Output every entry exactly, from the first line to the last.

----- Records

Estimated by a model fitted to DFT

Compound  Method  Remark  Work of separation [J/m²]
cubic Pd13Te3(111)/hexagonal Ta5N6(0001) interface  ML-predicted r2SCAN+rVV10  -  3.31
hexagonal Hf(10-10)/hexagonal Co(0001) interface  ML-predicted r2SCAN+rVV10  -  4.18
cubic NdHg(111)/cubic HoTl(110) interface  ML-predicted r2SCAN+rVV10  -  1.9
I4/mcm W2B(101) on Fm-3m PbTe(100)  ML-predicted r2SCAN+rVV10  this method failed a lab check: work of separation  2.02
Ca(111) coating on Mo2C(101) (ζ-Fe2N structure)  ML-predicted r2SCAN+rVV10  this method has passed no lab check, and failed one on pairs that react  2.43
monoclinic Nb2Se3(10-1)/cubic Rb2O(100) interface  ML-predicted r2SCAN+rVV10  this method failed a lab check: work of separation  0.46
orthorhombic TaVO5(100)/cubic CaS(100) interface  ML-predicted r2SCAN+rVV10  -  0.29
CuZn(110) coating on WSi2(110) (molybdenum disilicide structure)  ML-predicted r2SCAN+rVV10  this method has passed no lab check, and failed one on pairs that react  2.93
triclinic Mg2V2O7(001)/cubic BaSe(100) interface  ML-predicted r2SCAN+rVV10  -  0.51
tetragonal Bi2O2Te(103)/monoclinic Zn2V2O7(110) interface  ML-predicted r2SCAN+rVV10  -  0.75
C2/m CoGe(100) on Cmcm FeAl6(001)  ML-predicted r2SCAN+rVV10  -  3
cubic SrTl(110)/tetragonal FePt(100) interface  ML-predicted r2SCAN+rVV10  -  2.57
Fd-3m HfW2(100) on Pm-3n Nb3Te(110)  ML-predicted r2SCAN+rVV10  -  5.85
Cmcm ZrGe2(021) on I41md TaAs(103)  ML-predicted r2SCAN+rVV10  -  1.67
cubic Fe(100)/cubic LaMg3(110) interface  ML-predicted r2SCAN+rVV10  -  2.82
cubic FeCo(110)/tetragonal LaCuOSe(100) interface  ML-predicted r2SCAN+rVV10  this method failed a lab check: work of separation  1.84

----------

_Exercise answer_:
Estimated by a model fitted to DFT

Compound  Method  Remark  Work of separation [J/m²]
cubic Pd13Te3(111)/hexagonal Ta5N6(0001) interface  ML-predicted r2SCAN+rVV10  -  3.31
hexagonal Hf(10-10)/hexagonal Co(0001) interface  ML-predicted r2SCAN+rVV10  -  4.18
cubic NdHg(111)/cubic HoTl(110) interface  ML-predicted r2SCAN+rVV10  -  1.9
I4/mcm W2B(101) on Fm-3m PbTe(100)  ML-predicted r2SCAN+rVV10  this method failed a lab check: work of separation  2.02
Ca(111) coating on Mo2C(101) (ζ-Fe2N structure)  ML-predicted r2SCAN+rVV10  this method has passed no lab check, and failed one on pairs that react  2.43
monoclinic Nb2Se3(10-1)/cubic Rb2O(100) interface  ML-predicted r2SCAN+rVV10  this method failed a lab check: work of separation  0.46
orthorhombic TaVO5(100)/cubic CaS(100) interface  ML-predicted r2SCAN+rVV10  -  0.29
CuZn(110) coating on WSi2(110) (molybdenum disilicide structure)  ML-predicted r2SCAN+rVV10  this method has passed no lab check, and failed one on pairs that react  2.93
triclinic Mg2V2O7(001)/cubic BaSe(100) interface  ML-predicted r2SCAN+rVV10  -  0.51
tetragonal Bi2O2Te(103)/monoclinic Zn2V2O7(110) interface  ML-predicted r2SCAN+rVV10  -  0.75
C2/m CoGe(100) on Cmcm FeAl6(001)  ML-predicted r2SCAN+rVV10  -  3
cubic SrTl(110)/tetragonal FePt(100) interface  ML-predicted r2SCAN+rVV10  -  2.57
Fd-3m HfW2(100) on Pm-3n Nb3Te(110)  ML-predicted r2SCAN+rVV10  -  5.85
Cmcm ZrGe2(021) on I41md TaAs(103)  ML-predicted r2SCAN+rVV10  -  1.67
cubic Fe(100)/cubic LaMg3(110) interface  ML-predicted r2SCAN+rVV10  -  2.82
cubic FeCo(110)/tetragonal LaCuOSe(100) interface  ML-predicted r2SCAN+rVV10  this method failed a lab check: work of separation  1.84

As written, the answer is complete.